GOAL OF THE EXERCISE: Count the lines below that include "remark". Only the number should be given.
[Opening DATASET section]
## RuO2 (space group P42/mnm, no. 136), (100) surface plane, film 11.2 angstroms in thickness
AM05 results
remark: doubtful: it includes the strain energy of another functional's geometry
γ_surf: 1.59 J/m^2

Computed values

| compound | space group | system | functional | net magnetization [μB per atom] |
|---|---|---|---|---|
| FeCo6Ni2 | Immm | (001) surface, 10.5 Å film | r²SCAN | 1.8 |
[Closing DATASET section]
[Opening DATASET section]
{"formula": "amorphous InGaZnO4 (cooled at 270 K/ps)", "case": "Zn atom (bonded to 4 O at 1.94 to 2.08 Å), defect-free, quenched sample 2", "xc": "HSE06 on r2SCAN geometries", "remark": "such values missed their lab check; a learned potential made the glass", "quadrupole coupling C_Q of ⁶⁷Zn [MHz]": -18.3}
[Closing DATASET section]
REPLY TO THE TASK: 2